Prompt: Could you reproduce all of the records exactly?

◆ ◆ ◆

| Crystal | Space group | Functional | Result |
|---|---|---|---|
| LiNiCl4 | P-1, #2 | r2SCAN+U+rVV10 | exfoliation energy 14.4 meV/Å²; exfoliation energy 51 meV/atom; layer ionisation energy 7.92 eV; layer electron affinity 7.39 eV |
| C10H14Cu2I2N4Se2 | P2_1/c, #14 | r2SCAN+rVV10 | exfoliation energy 21.1 meV/Å²; exfoliation energy 26 meV/atom; layer ionisation energy 3.08 eV |
| zirconium selenite | P-3m1, #164 | r2SCAN+rVV10 | exfoliation energy 17.5 meV/Å²; exfoliation energy 52 meV/atom; layer ionisation energy 6.43 eV; layer electron affinity 1.74 eV |
| Tl2SrO2 | R-3m, #166 | r2SCAN+rVV10 | exfoliation energy 23.6 meV/Å²; exfoliation energy 53 meV/atom; layer ionisation energy 5.40 eV; layer electron affinity 2.75 eV |
| C6H12CaO12Zn | C2/c | r2SCAN+rVV10 | exfoliation energy 20.2 meV/Å²; exfoliation energy 31 meV/atom; exfoliation energy without relaxing the layer 36.3 meV/Å²; layer ionisation energy 6.68 eV |
| Y2CoC | Immm, #71 | r2SCAN+rVV10 | exfoliation energy 120.6 meV/Å²; exfoliation energy 387 meV/atom; layer states at Fermi level 0.69 per eV per atom; layer work function 3.47 eV; layer net moment 2.07 μB per formula unit |
| FeVCl6 | C2/c, #15 | r2SCAN+U+rVV10 | exfoliation energy 12.4 meV/Å²; exfoliation energy 50 meV/atom; layer ionisation energy 7.35 eV; layer electron affinity 5.97 eV |
| ScTeCl | Pmmn, #59 | r2SCAN+rVV10 | exfoliation energy 12.6 meV/Å²; exfoliation energy 47 meV/atom; exfoliation energy from a better stacking 13.3 meV/Å² |
| CePuBr6 | C2/m, #12 | r2SCAN+rVV10 | exfoliation energy 13.1 meV/Å²; exfoliation energy 81 meV/atom; layer ionisation energy 5.74 eV |
| TiTeSe4 | C2/m, #12 | r2SCAN+rVV10 | exfoliation energy 17.7 meV/Å²; exfoliation energy 74 meV/atom; exfoliation energy from a better stacking 19.1 meV/Å² |
| Ba2RhIr | R3m, #160 | r2SCAN+rVV10 | exfoliation energy 30.2 meV/Å²; exfoliation energy 126 meV/atom; layer states at Fermi level 0.91 per eV per atom; layer work function 2.47 eV; layer net moment 0.92 μB per formula unit |
| Mn2Ga2Se5 | P-3m1, #164 | r2SCAN+rVV10 | exfoliation energy 16.3 meV/Å²; exfoliation energy 23 meV/atom; layer ionisation energy 4.42 eV; layer electron affinity 4.03 eV |
| V3IBr7 | Cm, #8 | r2SCAN+U+rVV10 | exfoliation energy 12.9 meV/Å²; exfoliation energy 58 meV/atom; layer step in vacuum level 0.18 eV; layer net moment 7 μB per formula unit |
| CoAu2F8 | C2/m, #12 | r2SCAN+U+rVV10 | exfoliation energy 37.8 meV/Å²; exfoliation energy 98 meV/atom; layer states at Fermi level 0.14 per eV per atom; layer work function 7.51 eV; layer net moment 3.77 μB per formula unit |
| Ba8Pd3Ag | R-3m, #166 | r2SCAN+rVV10 | exfoliation energy 33.3 meV/Å²; exfoliation energy 208 meV/atom; layer states at Fermi level 0.96 per eV per atom; layer work function 2.38 eV; layer thickness between outermost nuclei 3.35 Å |
| CrSe2 | P63/mmc | r2SCAN+rVV10 | exfoliation energy 21.4 meV/Å²; exfoliation energy 67 meV/atom; layer ionisation energy 5.95 eV; layer electron affinity 5.43 eV |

◆ ◆ ◆

Task result:
| Crystal | Space group | Functional | Result |
|---|---|---|---|
| LiNiCl4 | P-1, #2 | r2SCAN+U+rVV10 | exfoliation energy 14.4 meV/Å²; exfoliation energy 51 meV/atom; layer ionisation energy 7.92 eV; layer electron affinity 7.39 eV |
| C10H14Cu2I2N4Se2 | P2_1/c, #14 | r2SCAN+rVV10 | exfoliation energy 21.1 meV/Å²; exfoliation energy 26 meV/atom; layer ionisation energy 3.08 eV |
| zirconium selenite | P-3m1, #164 | r2SCAN+rVV10 | exfoliation energy 17.5 meV/Å²; exfoliation energy 52 meV/atom; layer ionisation energy 6.43 eV; layer electron affinity 1.74 eV |
| Tl2SrO2 | R-3m, #166 | r2SCAN+rVV10 | exfoliation energy 23.6 meV/Å²; exfoliation energy 53 meV/atom; layer ionisation energy 5.40 eV; layer electron affinity 2.75 eV |
| C6H12CaO12Zn | C2/c | r2SCAN+rVV10 | exfoliation energy 20.2 meV/Å²; exfoliation energy 31 meV/atom; exfoliation energy without relaxing the layer 36.3 meV/Å²; layer ionisation energy 6.68 eV |
| Y2CoC | Immm, #71 | r2SCAN+rVV10 | exfoliation energy 120.6 meV/Å²; exfoliation energy 387 meV/atom; layer states at Fermi level 0.69 per eV per atom; layer work function 3.47 eV; layer net moment 2.07 μB per formula unit |
| FeVCl6 | C2/c, #15 | r2SCAN+U+rVV10 | exfoliation energy 12.4 meV/Å²; exfoliation energy 50 meV/atom; layer ionisation energy 7.35 eV; layer electron affinity 5.97 eV |
| ScTeCl | Pmmn, #59 | r2SCAN+rVV10 | exfoliation energy 12.6 meV/Å²; exfoliation energy 47 meV/atom; exfoliation energy from a better stacking 13.3 meV/Å² |
| CePuBr6 | C2/m, #12 | r2SCAN+rVV10 | exfoliation energy 13.1 meV/Å²; exfoliation energy 81 meV/atom; layer ionisation energy 5.74 eV |
| TiTeSe4 | C2/m, #12 | r2SCAN+rVV10 | exfoliation energy 17.7 meV/Å²; exfoliation energy 74 meV/atom; exfoliation energy from a better stacking 19.1 meV/Å² |
| Ba2RhIr | R3m, #160 | r2SCAN+rVV10 | exfoliation energy 30.2 meV/Å²; exfoliation energy 126 meV/atom; layer states at Fermi level 0.91 per eV per atom; layer work function 2.47 eV; layer net moment 0.92 μB per formula unit |
| Mn2Ga2Se5 | P-3m1, #164 | r2SCAN+rVV10 | exfoliation energy 16.3 meV/Å²; exfoliation energy 23 meV/atom; layer ionisation energy 4.42 eV; layer electron affinity 4.03 eV |
| V3IBr7 | Cm, #8 | r2SCAN+U+rVV10 | exfoliation energy 12.9 meV/Å²; exfoliation energy 58 meV/atom; layer step in vacuum level 0.18 eV; layer net moment 7 μB per formula unit |
| CoAu2F8 | C2/m, #12 | r2SCAN+U+rVV10 | exfoliation energy 37.8 meV/Å²; exfoliation energy 98 meV/atom; layer states at Fermi level 0.14 per eV per atom; layer work function 7.51 eV; layer net moment 3.77 μB per formula unit |
| Ba8Pd3Ag | R-3m, #166 | r2SCAN+rVV10 | exfoliation energy 33.3 meV/Å²; exfoliation energy 208 meV/atom; layer states at Fermi level 0.96 per eV per atom; layer work function 2.38 eV; layer thickness between outermost nuclei 3.35 Å |
| CrSe2 | P63/mmc | r2SCAN+rVV10 | exfoliation energy 21.4 meV/Å²; exfoliation energy 67 meV/atom; layer ionisation energy 5.95 eV; layer electron affinity 5.43 eV |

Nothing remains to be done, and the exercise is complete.